◆ Work required
What is needed is an exact copy of every line in the listing.

◆ Given material
+ + + + +

DFT results

ZrNbCu2Sn4 [Cm] by SevenNet-0 (machine-learned potential) -> atomic volume 20.0 A^3/atom
Tl2WBr6 [Fm-3m] by DFT-PBEsol -> atomic volume 28.8 A^3/atom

+ + + + +

◆ Task response
DFT results

ZrNbCu2Sn4 [Cm] by SevenNet-0 (machine-learned potential) -> atomic volume 20.0 A^3/atom
Tl2WBr6 [Fm-3m] by DFT-PBEsol -> atomic volume 28.8 A^3/atom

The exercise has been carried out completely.